#### [Exercise directions]
What is needed here is an exact repetition of the records below, beginning at the line that has "F -7.452 7.759 21.466" and stopping after the line that has "Ag -5.623 4.59 24.224".

Collected data entries
__________
Relaxed structures: Pmmn Cu3Al(100) on I4/mcm AgAuF4(101)

3 cells of Cu3Al(100) on 2 of AgAuF4(101), with [01-1] along [1-1-1]; the film is strained by +1.1% and −1.5% in the plane and +0.2% along its normal. The learned potential PET-MAD placed the film on the substrate, for up to three pairs of terminations. DFT then relaxed up to 6 Å on each side of the interface, with the rest of the substrate held and the rest of the film rigid, and the same atoms of each slab alone.

The interface (20 Ag, 18 Al, 20 Au, 54 Cu and 80 F atoms), relaxed in r2SCAN+rVV10:
192
Lattice="2.8116 6.0894 0 -8.4349 6.0894 0 0 0 51.84" pbc="T T F"
F -4.515 5.932 6.577
F -4.556 3.489 7.759
Au -5.535 5.15 7.965
F -6.518 6.805 8.227
F -1.239 1.208 8.918
F -3.776 7.201 9.054
Ag -2.948 2.689 9.162
Ag -5.597 8.77 9.187
F -3.827 10.412 9.38
F 1.744 4.805 10.112
Au -0.147 0.427 10.325
F -3.679 4.741 10.251
Au -2.783 6.441 10.504
F 0.798 2.126 10.55
F -1.874 8.133 10.766
F -1.893 2.547 11.455
F -4.676 8.577 11.47
Ag 0.029 4.105 11.72
Ag -5.685 4.155 11.664
F -7.523 5.782 11.795
F -1.77 5.68 11.981
F -4.697 6.143 12.756
F 0.963 6.199 12.753
Au -5.644 7.833 12.981
Au -0.024 7.868 12.984
F -3.819 3.446 13.203
F -6.583 9.524 13.216
F -0.983 3.865 13.983
F -3.795 9.954 13.983
Ag -2.812 5.487 14.247
Ag -5.623 11.576 14.247
F -6.606 7.109 14.511
F -0.983 7.109 14.511
F -0.983 1.41 15.261
F -3.795 7.5 15.261
Au 0 3.091 15.494
Au -2.812 9.181 15.494
F -4.64 4.773 15.727
F 0.983 4.773 15.727
F -1.828 5.163 16.477
F -4.64 11.252 16.477
Ag -5.623 6.785 16.741
Ag 0 6.785 16.741
F 0.983 2.318 17.005
F -1.828 8.408 17.005
F -1.828 2.708 17.755
F -4.64 8.798 17.755
Au -2.812 4.39 17.988
Au -5.623 10.479 17.988
F -3.795 6.071 18.221
F 1.828 6.071 18.221
F -6.606 6.461 18.971
F -0.983 6.461 18.971
Ag 0 1.994 19.235
Ag -2.812 8.083 19.235
F -3.795 3.616 19.499
F -6.606 9.706 19.499
F -0.983 4.006 20.249
F -3.795 10.096 20.249
Au -5.623 5.688 20.482
Au 0 5.688 20.482
F -4.64 7.369 20.715
F 0.983 7.369 20.715
F -7.452 7.759 21.465
F -1.828 7.759 21.465
Ag -2.812 3.292 21.729
Ag -5.623 9.382 21.729
F -4.64 4.915 21.993
F 0.983 4.915 21.993
F -1.828 5.305 22.743
F -4.64 11.394 22.743
Au 0 0.897 22.976
Au -2.812 6.986 22.976
F -0.983 2.578 23.209
F -3.795 8.667 23.209
F -3.795 2.968 23.959
F -6.606 9.057 23.959
Ag -5.623 4.59 24.223
Ag 0 4.59 24.223
F -3.795 6.213 24.487
F 1.828 6.213 24.487
F -6.606 6.603 25.237
F -0.983 6.603 25.237
Au -2.812 2.195 25.47
Au -5.623 8.284 25.47
F -1.828 3.876 25.703
F -4.64 9.965 25.703
F -4.64 4.266 26.453
F 0.983 4.266 26.453
Ag -2.812 5.889 26.717
Ag -5.623 11.978 26.717
F -1.828 1.421 26.981
F -4.64 7.511 26.981
F 0.814 1.901 27.738
F -1.968 7.982 27.774
Au -0.072 3.633 27.938
Au -2.852 9.713 27.994
F -0.834 5.41 28.192
F -6.521 5.355 28.296
F -3.421 4.594 28.76
F 1.911 5.289 28.973
Ag -3.87 6.633 29.24
Ag -0.135 7.455 29.325
F -1.129 2.861 29.365
F -3.92 8.919 29.442
Ag 0.376 0.868 29.869
Au -5.946 10.312 30.698
F -5.778 7.178 30.833
F -1.815 6.848 31.032
Au -2.35 4.882 31.156
F -2.944 2.952 31.314
F -5.703 4.494 31.315
F 0.018 2.452 31.604
Al -5.734 6.003 32.024
Al 0.987 3.512 32.473
Ag -1.906 8.797 32.651
Au -4.86 9.311 32.834
F -4.387 6.138 33.042
F 0.493 5.052 33.087
F -7.039 6.315 33.074
F -1.766 6.194 33.665
F 0.635 2.702 34.001
Al -1.311 7.418 34.811
Cu -1.791 2.246 34.935
Cu -3.833 3.77 34.902
Cu 0.933 5.822 34.938
Cu -8 6.894 34.932
Cu -3.342 8.936 34.884
Cu -1.493 4.663 34.974
Cu -3.851 6.321 34.984
Cu -5.69 8.063 35.006
Cu -5.328 10.524 35.005
Al -1.047 0.948 36.94
Cu -0.829 3.503 36.947
Cu -5.302 4.062 36.924
Cu 1.491 4.493 36.947
Al -2.972 5.052 36.949
Cu -0.604 6.041 36.91
Cu -2.719 7.579 36.919
Cu -3.21 2.497 36.986
Cu -7.377 5.585 36.957
Cu -5.116 6.593 36.969
Cu -7.169 8.082 36.995
Al -4.799 9.124 37.001
Cu -1.75 2.293 39.031
Al 0.591 3.307 39.045
Cu -3.847 3.818 39.042
Cu -1.512 4.815 39.034
Al -5.959 5.331 39.043
Cu 0.833 5.842 39.021
Cu -3.628 6.369 39.04
Al -1.285 7.347 39.035
Cu -3.367 8.872 39.038
Cu -8.069 6.84 39.059
Cu -5.718 7.879 39.067
Cu -5.501 10.429 39.053
Al -1.084 0.982 41.131
Cu -3.201 2.506 41.13
Cu -0.857 3.53 41.132
Cu -5.304 4.029 41.132
Cu 1.485 4.536 41.13
Al -2.958 5.042 41.131
Cu -7.417 5.56 41.132
Cu -0.618 6.059 41.132
Cu -5.075 6.565 41.13
Cu -2.731 7.59 41.132
Cu -7.179 8.088 41.132
Al -4.833 9.101 41.131
Cu -1.74 2.308 43.2
Al 0.597 3.331 43.212
Cu -3.842 3.843 43.202
Cu -1.511 4.843 43.204
Al -5.963 5.361 43.212
Cu 0.844 5.873 43.202
Cu -3.615 6.367 43.2
Cu -8.072 6.873 43.204
Al -1.277 7.391 43.212
Cu -5.716 7.902 43.202
Cu -3.386 8.902 43.204
Cu -5.489 10.427 43.2
Cu -3.185 2.508 45.278
Cu -0.844 3.527 45.285
Cu -5.297 4.032 45.276
Cu 1.501 4.538 45.278
Cu -7.404 5.556 45.285
Cu -0.611 6.062 45.276
Cu -5.059 6.568 45.278
Cu -2.718 7.586 45.285
Cu -7.171 8.092 45.276
Al -1.079 0.991 45.371
Al -2.953 5.05 45.371
Al -4.828 9.11 45.371

The slab of I4/mcm AgAuF4(101) alone (20 Ag, 20 Au and 80 F atoms), relaxed in r2SCAN+rVV10:
120
Lattice="2.8116 6.0894 0 -8.4349 6.0894 0 0 0 40.96" pbc="T T F"
F -4.515 5.932 6.578
F -4.556 3.489 7.76
Au -5.535 5.15 7.966
F -6.518 6.805 8.228
F -1.239 1.208 8.919
F -3.776 7.201 9.055
Ag -2.948 2.689 9.163
Ag -5.597 8.77 9.189
F -3.827 10.412 9.381
F 1.744 4.805 10.113
Au -0.147 0.427 10.326
F -3.679 4.741 10.252
Au -2.783 6.441 10.505
F 0.798 2.126 10.552
F -1.874 8.133 10.767
F -1.893 2.547 11.456
F -4.676 8.577 11.471
Ag 0.029 4.105 11.721
Ag -5.685 4.155 11.665
F -7.523 5.782 11.796
F -1.77 5.68 11.983
F -4.697 6.143 12.757
F 0.963 6.199 12.754
Au -5.644 7.833 12.982
Au -0.024 7.868 12.985
F -3.819 3.446 13.204
F -6.583 9.524 13.217
F -0.983 3.865 13.984
F -3.795 9.954 13.984
Ag -2.812 5.487 14.248
Ag -5.623 11.576 14.248
F -6.606 7.109 14.513
F -0.983 7.109 14.513
F -0.983 1.41 15.262
F -3.795 7.5 15.262
Au 0 3.091 15.495
Au -2.812 9.181 15.495
F -4.64 4.773 15.729
F 0.983 4.773 15.729
F -1.828 5.163 16.478
F -4.64 11.252 16.478
Ag -5.623 6.785 16.742
Ag 0 6.785 16.742
F 0.983 2.318 17.006
F -1.828 8.408 17.006
F -1.828 2.708 17.756
F -4.64 8.798 17.756
Au -2.812 4.39 17.989
Au -5.623 10.479 17.989
F -3.795 6.071 18.223
F 1.828 6.071 18.223
F -6.606 6.461 18.972
F -0.983 6.461 18.972
Ag 0 1.994 19.236
Ag -2.812 8.083 19.236
F -3.795 3.616 19.5
F -6.606 9.706 19.5
F -0.983 4.006 20.25
F -3.795 10.096 20.25
Au -5.623 5.688 20.483
Au 0 5.688 20.483
F -4.64 7.369 20.717
F 0.983 7.369 20.717
F -7.452 7.759 21.466
F -1.828 7.759 21.466
Ag -2.812 3.292 21.73
Ag -5.623 9.382 21.73
F -4.64 4.915 21.994
F 0.983 4.915 21.994
F -1.828 5.305 22.744
F -4.64 11.394 22.744
Au 0 0.897 22.977
Au -2.812 6.986 22.977
F -0.983 2.578 23.211
F -3.795 8.667 23.211
F -3.795 2.968 23.96
F -6.606 9.057 23.96
Ag -5.623 4.59 24.224
Ag 0 4.59 24.224
F -3.795 6.213 24.488
F 1.828 6.213 24.488
F -6.606 6.603 25.238
F -0.983 6.603 25.238
Au -2.812 2.195 25.471
Au -5.623 8.284 25.471
F -1.828 3.876 25.705
F -4.64 9.965 25.705
F -4.64 4.266 26.454
F 0.983 4.266 26.454
Ag -2.812 5.889 26.718
Ag -5.623 11.978 26.718
F -1.828 1.421 26.982
F -4.64 7.511 26.982
F -1.856 7.939 27.742
F -7.433 7.924 27.751
Au 0.019 3.502 27.974
Au -2.801 9.627 27.975
F -6.568 5.221 28.214
F -0.962 5.175 28.2
F 1.759 5.69 28.978
F -3.737 5.612 29.125
Ag -0.033 7.274 29.231
Ag -5.573 7.213 29.285
F -0.932 2.727 29.496
F -3.776 8.885 29.477
F -6.559 9.298 30.182
F -3.611 3.178 30.373
Au -5.646 10.996 30.443
Au -2.67 4.88 30.593
F -7.568 6.62 30.696
F -1.752 6.592 30.812
F -4.58 7.059 31.543
Ag -2.818 8.688 31.746
Ag 0.104 2.568 31.767
F -4.648 10.215 31.886
F -1.556 4.108 31.988
F -4.722 4.569 32.699
Au -5.699 6.236 32.951
F -6.69 7.897 33.144
F -6.743 5.453 34.32

The strained slab of Pmmn Cu3Al(100) alone (18 Al and 54 Cu atoms), relaxed in r2SCAN+rVV10:
72
Lattice="2.8116 6.0894 0 -8.4349 6.0894 0 0 0 24" pbc="T T F"
Al 0.517 3.372 6.691
Al -6.043 5.402 6.691
Al -1.357 7.431 6.691
Cu 0.281 0.842 6.799
Cu -1.827 2.366 6.795
Cu -3.938 3.893 6.807
Cu -1.593 4.902 6.799
Cu 0.749 5.923 6.807
Cu -3.701 6.426 6.795
Cu -5.812 7.953 6.807
Cu -3.468 8.961 6.799
Cu -5.576 10.485 6.795
Al -1.173 1.048 8.866
Cu -3.293 2.567 8.864
Cu -0.931 3.596 8.864
Cu -5.395 4.097 8.888
Cu 1.393 4.597 8.864
Al -3.047 5.107 8.866
Cu -7.491 5.626 8.864
Cu -0.709 6.126 8.889
Cu -5.167 6.627 8.864
Cu -2.805 7.656 8.864
Cu -7.269 8.156 8.889
Al -4.921 9.167 8.867
Cu 0.278 0.836 10.95
Cu -1.837 2.374 10.949
Cu -3.935 3.885 10.949
Cu -1.597 4.895 10.95
Cu 0.752 5.915 10.949
Cu -3.712 6.434 10.949
Cu -5.809 7.945 10.949
Cu -3.471 8.955 10.95
Cu -5.586 10.493 10.949
Al 0.51 3.379 10.956
Al -6.051 5.408 10.956
Al -1.365 7.438 10.956
Al -1.178 1.038 13.038
Cu -3.295 2.562 13.037
Cu -0.951 3.586 13.039
Cu -5.398 4.085 13.039
Cu 1.391 4.592 13.037
Al -3.052 5.098 13.038
Cu -7.511 5.616 13.039
Cu -0.712 6.115 13.039
Cu -5.17 6.621 13.037
Cu -2.825 7.646 13.039
Cu -7.273 8.145 13.039
Al -4.927 9.157 13.038
Cu 0.269 0.839 15.111
Cu -1.834 2.364 15.107
Al 0.503 3.387 15.119
Cu -3.936 3.899 15.109
Cu -1.606 4.899 15.111
Al -6.057 5.417 15.119
Cu 0.75 5.929 15.109
Cu -3.709 6.423 15.107
Al -1.371 7.447 15.119
Cu -5.81 7.958 15.109
Cu -3.48 8.958 15.111
Cu -5.583 10.483 15.107
Cu -3.279 2.564 17.185
Cu -0.938 3.583 17.192
Cu -5.391 4.088 17.183
Cu 1.407 4.594 17.185
Cu -7.499 5.612 17.192
Cu -0.705 6.118 17.183
Cu -5.153 6.624 17.185
Cu -2.812 7.642 17.192
Cu -7.265 8.148 17.183
Al -1.173 1.047 17.278
Al -3.047 5.106 17.278
Al -4.922 9.166 17.278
__________
#### [The answer]
F -7.452 7.759 21.466
F -1.828 7.759 21.466
Ag -2.812 3.292 21.73
Ag -5.623 9.382 21.73
F -4.64 4.915 21.994
F 0.983 4.915 21.994
F -1.828 5.305 22.744
F -4.64 11.394 22.744
Au 0 0.897 22.977
Au -2.812 6.986 22.977
F -0.983 2.578 23.211
F -3.795 8.667 23.211
F -3.795 2.968 23.96
F -6.606 9.057 23.96
Ag -5.623 4.59 24.224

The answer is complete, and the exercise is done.